_What to work on_: When the line containing "temperature 147.4 K \\" appears in the entries below, begin printing there and stop after the line containing "temperature 353.1 K \\"; print each of those lines exactly and no other line.

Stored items
Calculations on Mn substituting for Nb at the unstable stacking fault for 1/2[1-11] slip on (110) in cubic Nb in Im-3m, No. 229 with r²SCAN yield a Q_Bader(Mn), site nearest the fault plane of -0.37 e, a distance between manganese and its closest atom, for Mn on the site nearest the fault plane of 2.76 angstrom, a QTAIM charge of Mn at a site remote from the fault of -0.36 e, a shortest bond length of Mn in the bulk-like region away from the fault of 2.861 angstrom and a relaxation volume far from the fault of -3.8 Å^3. Calculations on an isolated Mn atom on suspended defect-free graphene, strained 4% biaxially in tension (where the adatom comes to rest) with r²SCAN+rVV10 yield a QB(Mn) of 0.68 e and a distance of closest approach between Mn and C atoms of 2.51 angstrom. Calculations on lone manganese adatom on suspended monolayer 1H-MoTe2 with one oxygen dopant replacing an Te atom of the upper face (adsorption geometry, approach from the underside) with r²SCAN+rVV10 yield a QB(Mn) of 0.62 e, a Hirshfeld spin moment of Mn of 5.30 μB, a total magnetisation of 7 μB and a distance of closest approach between Mn and Te atoms of 2.78 angstrom. With r²SCAN+rVV10, we obtain for one Mn atom on free-standing monolayer 1T-SnS2 with two S vacancies, one in each face and as close as they can be (where it lands) a QB(Mn) of 0.78 e, a Hirshfeld spin moment of Mn of 3.31 μB, a total magnetisation of 3 μB, a distance of closest approach between Mn and S atoms of 2.26 angstrom and a distance of closest approach between Mn and Sn atoms of 2.56 angstrom. Calculations on one manganese atom on an unsupported 1T-phase HfS2 monolayer with one sulfur vacancy on the upper side (adsorption geometry, approach from the underside) with r²SCAN+rVV10 yield a QB(Mn) of 0.52 e, a distance of closest approach between Mn and S atoms of 2.23 angstrom and a distance of closest approach between Mn and Hf atoms of 2.81 angstrom. Calculations on manganese hopping between interstitial positions in trigonal NTa2 in P-31m, No. 162 with r²SCAN yield a QTAIM charge of Mn in the ground-state configuration of -1.11 e, a Mn magnetic moment in the lowest-energy configuration of 0.0 μB, a defect-induced volume change upon relaxation, lowest-energy state of 14.8 Å^3, a shortest Mn-N distance in the lowest-energy state of 2.11 angstrom and a shortest Mn-Ta distance in the lowest-energy state of 2.33 angstrom. Calculations on vacancy-assisted manganese migration in hexagonal CW in P-6m2, No. 187 (W-site substitutional–vacancy pair, vacancy also on the W site) with r²SCAN yield a QTAIM charge of Mn in the ground-state configuration of 1.02 e, a Mn magnetic moment in the lowest-energy configuration of 1.83 μB, a defect-induced volume change upon relaxation, lowest-energy state of -5.6 Å^3 and a shortest Mn-C distance in the lowest-energy state of 2.15 angstrom. Calculations on Mn/h-BN free-standing monolayer with a pentagon-heptagon grain boundary, tilt angle 21.8°, homoelemental B-B bonds (one Mn atom) (adsorption geometry, approach from the underside) with r²SCAN+rVV10 yield a QB(Mn) of 0.51 e, a Hirshfeld spin moment of Mn of 5.14 μB, a total magnetisation of 5 μB, a distance of closest approach between Mn and B atoms of 2.33 angstrom and a distance of closest approach between Mn and N atoms of 2.42 angstrom. With r²SCAN+rVV10, we obtain for single Mn atom on Se-deficient freestanding monolayer InSe, one Se atom removed from the top surface (adsorption geometry, approach from the underside) a QB(Mn) of 0.79 e, a Hirshfeld spin moment of Mn of 5.23 μB, a total magnetisation of 5 μB and a distance of closest approach between Mn and Se atoms of 2.62 angstrom. Calculations on manganese hopping between interstitial positions in orthorhombic Si2Ti in Fddd, No. 70 (c > b > a) with r²SCAN yield a Bader charge on Mn at the saddle point of -0.20 e, a local magnetic moment on Mn in the transition state of 2.26 μB, a relaxation volume ΔV_rel at the transition state of 18.7 Å^3, a d_min(Mn-Si) at the TS of 2.22 angstrom and a d_min(Mn-Ti) at the TS of 2.45 angstrom. Calculations on manganese hopping between interstitial positions in cubic CTi in Fm-3m, No. 225 with r²SCAN yield a QTAIM charge of Mn in the ground-state configuration of 0.66 e, a Mn magnetic moment in the lowest-energy configuration of 1.77 μB, a defect-induced volume change upon relaxation, lowest-energy state of 19.4 Å^3, a shortest Mn-C distance in the lowest-energy state of 1.86 angstrom and a shortest Mn-Ti distance in the lowest-energy state of 2.24 angstrom. Calculations on vacancy-assisted manganese migration in cubic NTi in Fm-3m, No. 225 (N-site substitutional–vacancy pair, vacancy also on the N site) with r²SCAN yield a QTAIM charge of Mn in the ground-state configuration of -0.93 e, a Mn magnetic moment in the lowest-energy configuration of 0.0 μB, a defect-induced volume change upon relaxation, lowest-energy state of 9.8 Å^3, a shortest Mn-Ti distance in the lowest-energy state of 2.04 angstrom and a shortest Mn-N distance in the lowest-energy state of 2.18 angstrom. Calculations on one Mn atom on free-standing monolayer 1H-MoSe2 with a vacancy of one Mo and three of its Se neighbours (cut from the upper face) (where it lands from above) with r²SCAN+rVV10 yield a QB(Mn) of 0.78 e, a Hirshfeld spin moment of Mn of 3.78 μB, a total magnetisation of 5 μB, a distance of closest approach between Mn and Se atoms of 2.35 angstrom and a distance of closest approach between Mn and Mo atoms of 2.82 angstrom. Calculations on Mn on Ga's site at the inversion domain boundary of the type IDB* on (10-10) in GaN in P63mc (charge -1) with r²SCAN yield a Q_Bader(Mn), site nearest the fault plane of 1.30 e, a distance between manganese and its closest atom, for Mn on the site nearest the fault plane of 2.039 angstrom, a QTAIM charge of Mn at a site remote from the fault of 1.31 e and a shortest bond length of Mn in the bulk-like region away from the fault of 2.062 angstrom. With r²SCAN, we obtain for Mn_Al at the PSF on the (11-20) plane in hexagonal AlN in P63mc, No. 186 (R = 1/2[1-101], q = -1) a Q_Bader(Mn), site nearest the fault plane of 1.27 e, a distance between manganese and its closest atom, for Mn on the site nearest the fault plane of 2.007 angstrom, a QTAIM charge of Mn at a site remote from the fault of 1.29 e and a shortest bond length of Mn in the bulk-like region away from the fault of 2.054 angstrom. Calculations on Mn on Cd's site at the coherent twin boundary on (111) in CdTe in F-43m (a rotation twin, charge 0) with r²SCAN yield a Q_Bader(Mn), site nearest the fault plane of 0.99 e, a distance between manganese and its closest atom, for Mn on the site nearest the fault plane of 2.753 angstrom, a QTAIM charge of Mn at a site remote from the fault of 0.99 e, a shortest bond length of Mn in the bulk-like region away from the fault of 2.751 angstrom and a relaxation volume far from the fault of -7.6 Å^3.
crystal & space group & method & remark & result \\
\hline
Zn$_{3}$InAl & P6$_{3}$mc, no. 186 & PET-OMat-S (machine-learned potential) & - & elastic constant C44 8.39 GPa; Poisson's ratio (Hill average) 0.399; longitudinal speed of sound in a polycrystal 3.376 km/s; transverse speed of sound in a polycrystal 1.385 km/s; elastic Debye temperature 177.4 K \\
Ta3Ru & P4/mmm & PET-OMAD-S (machine-learned potential) & - & elastic constant C44 83.48 GPa; Poisson's ratio (Hill average) 0.341; longitudinal speed of sound in a polycrystal 4.436 km/s; transverse speed of sound in a polycrystal 2.182 km/s; elastic Debye temperature 286.4 K \\
ZrInGa2 & I-4m2, tetragonal & MACE-MPA-0 (machine-learned potential) & - & elastic constant C44 50.48 GPa; Poisson's ratio (Hill average) 0.249; longitudinal speed of sound in a polycrystal 4.729 km/s; transverse speed of sound in a polycrystal 2.735 km/s; elastic Debye temperature 337.3 K \\
TiWCu$_{2}$Ge$_{4}$ & P4mm, no. 99 & PET-OMat-S (machine-learned potential) & - & elastic constant C44 70.36 GPa; Poisson's ratio (Hill average) 0.318; longitudinal speed of sound in a polycrystal 4.695 km/s; transverse speed of sound in a polycrystal 2.424 km/s; elastic Debye temperature 327.8 K \\
HgZn5S3Se3 & P3m1 & PET-OMat-S (machine-learned potential) & - & elastic constant C44 23.61 GPa; Poisson's ratio (Hill average) 0.300; longitudinal speed of sound in a polycrystal 4.244 km/s; transverse speed of sound in a polycrystal 2.266 km/s; elastic Debye temperature 265.1 K \\
BaCaMg & I4mm, no. 107 & PET-OMAD-S (machine-learned potential) & - & elastic constant C44 13.86 GPa; Poisson's ratio (Hill average) 0.246; longitudinal speed of sound in a polycrystal 3.201 km/s; transverse speed of sound in a polycrystal 1.858 km/s; elastic Debye temperature 180.3 K \\
LiTiPdAl & F$\bar{4}$3m, no. 216 & BEEF-vdW & - & elastic constant C44 103.3 GPa; Poisson's ratio (Hill average) 0.251; longitudinal speed of sound in a polycrystal 6.157 km/s; transverse speed of sound in a polycrystal 3.548 km/s; elastic Debye temperature 478.9 K \\
CsNa$_{2}$InCl$_{6}$ & R3, no. 146 & PET-OMat-S (machine-learned potential) & - & elastic constant C44 4.56 GPa; Poisson's ratio (Hill average) 0.336; longitudinal speed of sound in a polycrystal 2.772 km/s; transverse speed of sound in a polycrystal 1.376 km/s; elastic Debye temperature 147.4 K \\
CeIrCoO$_{6}$ & P312, no. 149 & MACE-MPA-0 (machine-learned potential) & - & elastic constant C44 41.69 GPa; Poisson's ratio (Hill average) 0.366; longitudinal speed of sound in a polycrystal 5.294 km/s; transverse speed of sound in a polycrystal 2.433 km/s; elastic Debye temperature 353.1 K \\
In$_{2}$GaAsSb$_{2}$ & P$\bar{4}$m2, no. 115 & PBEsol & - & elastic constant C44 31.52 GPa; Poisson's ratio (Hill average) 0.287; Vickers hardness (empirical estimate) 3.686 GPa; longitudinal speed of sound in a polycrystal 3.814 km/s; transverse speed of sound in a polycrystal 2.083 km/s; elastic Debye temperature 221.6 K \\
NiAlSn & F$\bar{4}$3m, no. 216 & HSE06 & - & elastic constant C44 53.88 GPa; Poisson's ratio (Hill average) 0.300; longitudinal speed of sound in a polycrystal 5.346 km/s; transverse speed of sound in a polycrystal 2.856 km/s; elastic Debye temperature 369.6 K \\
MgHgSiGeAs4 & I-4 & PET-OMat-S (machine-learned potential) & - & elastic constant C44 36.49 GPa; highest zone-centre vibration of the computed cell 357.9 cm⁻¹; energy of mixing from MgHgSi2As4 and MgHgGe2As4 in the I-4 structure -0.055 meV/atom; Poisson's ratio (Hill average) 0.287; longitudinal speed of sound in a polycrystal 4.194 km/s; transverse speed of sound in a polycrystal 2.291 km/s \\
WRu$_{4}$Al$_{3}$ & P4/mmm, no. 123 & PET-OMat-S (machine-learned potential) & - & elastic constant C44 112.7 GPa; Poisson's ratio (Hill average) 0.281; longitudinal speed of sound in a polycrystal 6.201 km/s; transverse speed of sound in a polycrystal 3.419 km/s; elastic Debye temperature 471.3 K \\
FrMgI3 & P63/mmc & PET-MAD-S 1.6+D3(BJ) (machine-learned potential) & - & elastic constant C44 3.44 GPa; Poisson's ratio (Hill average) 0.287 \\
La$_{2}$Co$_{2}$I & P$\bar{6}$m2, no. 187 & MACE-MPA-0 (machine-learned potential) & - & elastic constant C44 16.11 GPa; Poisson's ratio (Hill average) 0.339; longitudinal speed of sound in a polycrystal 3.232 km/s; transverse speed of sound in a polycrystal 1.597 km/s; elastic Debye temperature 180.1 K \\
BaGaAs & P3m1, no. 156 & PET-OMAD-S (machine-learned potential) & - & elastic constant C44 33.99 GPa; Poisson's ratio (Hill average) 0.302; longitudinal speed of sound in a polycrystal 3.491 km/s; transverse speed of sound in a polycrystal 1.861 km/s; elastic Debye temperature 205.1 K \\
Nb$_{2}$Zn & I4/mcm, no. 140 & PET-OMat-S (machine-learned potential) & - & elastic constant C44 87.99 GPa; Poisson's ratio (Hill average) 0.311; longitudinal speed of sound in a polycrystal 5.441 km/s; transverse speed of sound in a polycrystal 2.851 km/s; elastic Debye temperature 368.3 K \\
YScAg$_{2}$Ge$_{2}$ & P3m1, no. 156 & SevenNet-l3i5 (machine-learned potential) & - & elastic constant C44 38.35 GPa; Poisson's ratio (Hill average) 0.322; longitudinal speed of sound in a polycrystal 4.434 km/s; transverse speed of sound in a polycrystal 2.271 km/s; elastic Debye temperature 277.7 K \\
Ag$_{2}$CuVTe$_{4}$ & P$\bar{4}$2m, no. 111 & PET-OMAD-S (machine-learned potential) & - & elastic constant C44 9.88 GPa; Poisson's ratio (Hill average) 0.284; longitudinal speed of sound in a polycrystal 2.355 km/s; transverse speed of sound in a polycrystal 1.294 km/s; elastic Debye temperature 139.7 K \\
Ga$_{7}$P$_{2}$As$_{3}$Sb$_{2}$ & R3m, no. 160 & PET-MAD-S 1.6 (machine-learned potential) & - & elastic constant C44 35.34 GPa; Poisson's ratio (Hill average) 0.240; Vickers hardness (empirical estimate) 5.888 GPa; longitudinal speed of sound in a polycrystal 4.732 km/s; transverse speed of sound in a polycrystal 2.767 km/s; elastic Debye temperature 317.9 K \\
Tl3ClBr2 & P-3m1 & MACE-MPA-0 (machine-learned potential) & - & elastic constant C44 10.72 GPa; Poisson's ratio (Hill average) 0.360; longitudinal speed of sound in a polycrystal 2.070 km/s; transverse speed of sound in a polycrystal 0.969 km/s; elastic Debye temperature 97.06 K \\
MgCd$_{2}$Zn$_{2}$Te$_{5}$ & I$\bar{4}$m2, no. 119 & PET-MAD-S 1.6 (machine-learned potential) & - & elastic constant C44 22.77 GPa; Poisson's ratio (Hill average) 0.315; longitudinal speed of sound in a polycrystal 3.476 km/s; transverse speed of sound in a polycrystal 1.806 km/s; elastic Debye temperature 189.4 K \\
TaPtCuAl & F$\bar{4}$3m, no. 216 & r2SCAN & - & elastic constant C44 71.25 GPa; Poisson's ratio (Hill average) 0.413 \\
Ga2AlBAs4 & R3m & PET-MAD-S 1.6 (machine-learned potential) & - & elastic constant C44 46.29 GPa; Poisson's ratio (Hill average) 0.231; Vickers hardness (empirical estimate) 7.566 GPa; longitudinal speed of sound in a polycrystal 5.439 km/s; transverse speed of sound in a polycrystal 3.217 km/s; elastic Debye temperature 388.0 K \\
Ag3NbSe3Te & R3m & PET-OMAD-S (machine-learned potential) & - & elastic constant C44 15.19 GPa; Poisson's ratio (Hill average) 0.291; longitudinal speed of sound in a polycrystal 2.685 km/s; transverse speed of sound in a polycrystal 1.458 km/s; elastic Debye temperature 157.9 K \\
AlFeB$_{2}$O$_{6}$ & R$\bar{3}$, no. 148 & PET-OMat-S (machine-learned potential) & not the ground state & elastic constant C44 84.13 GPa; Poisson's ratio (Hill average) 0.252; longitudinal speed of sound in a polycrystal 9.497 km/s; transverse speed of sound in a polycrystal 5.466 km/s; elastic Debye temperature 878.7 K \\
Hg5S4Se & R3m & PBEsol & - & elastic constant C44 13.17 GPa; Poisson's ratio (Hill average) 0.379; longitudinal speed of sound in a polycrystal 3.191 km/s; transverse speed of sound in a polycrystal 1.408 km/s; elastic Debye temperature 159.7 K \\
Hg$_{2}$Mg$_{4}$SeTe$_{5}$ & P3m1, no. 156 & PBEsol & - & elastic constant C44 9.76 GPa; Poisson's ratio (Hill average) 0.366; longitudinal speed of sound in a polycrystal 3.244 km/s; transverse speed of sound in a polycrystal 1.492 km/s; elastic Debye temperature 156.4 K \\
InGa$_{4}$AlN$_{6}$ & P3m1, no. 156 & PET-OMAD-S (machine-learned potential) & - & elastic constant C44 76.08 GPa; Poisson's ratio (Hill average) 0.274; Vickers hardness (empirical estimate) 13.62 GPa; longitudinal speed of sound in a polycrystal 7.027 km/s; transverse speed of sound in a polycrystal 3.918 km/s; elastic Debye temperature 569.1 K \\
BaSrSn & F$\bar{4}$3m, no. 216 & r2SCAN & - & elastic constant C44 10.46 GPa; Poisson's ratio (Hill average) 0.267; longitudinal speed of sound in a polycrystal 3.189 km/s; transverse speed of sound in a polycrystal 1.799 km/s; elastic Debye temperature 165.7 K \\
La4SnP & P4/mmm & PET-MAD-S 1.6 (machine-learned potential) & - & elastic constant C44 7.07 GPa; Poisson's ratio (Hill average) 0.419; longitudinal speed of sound in a polycrystal 3.310 km/s; transverse speed of sound in a polycrystal 1.237 km/s; elastic Debye temperature 130.7 K \\
MgYAuGa & F$\bar{4}$3m, no. 216 & PBEsol & - & elastic constant C44 40.46 GPa; Drude plasma energy (mean over directions) 5.787 eV; resistivity times mean free path, ρλ (mean over directions) 13.64 10⁻¹⁶ Ω m²; Poisson's ratio (Hill average) 0.339; longitudinal speed of sound in a polycrystal 3.888 km/s; transverse speed of sound in a polycrystal 1.917 km/s \\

_Response to the task_:
CsNa$_{2}$InCl$_{6}$ & R3, no. 146 & PET-OMat-S (machine-learned potential) & - & elastic constant C44 4.56 GPa; Poisson's ratio (Hill average) 0.336; longitudinal speed of sound in a polycrystal 2.772 km/s; transverse speed of sound in a polycrystal 1.376 km/s; elastic Debye temperature 147.4 K \\
CeIrCoO$_{6}$ & P312, no. 149 & MACE-MPA-0 (machine-learned potential) & - & elastic constant C44 41.69 GPa; Poisson's ratio (Hill average) 0.366; longitudinal speed of sound in a polycrystal 5.294 km/s; transverse speed of sound in a polycrystal 2.433 km/s; elastic Debye temperature 353.1 K \\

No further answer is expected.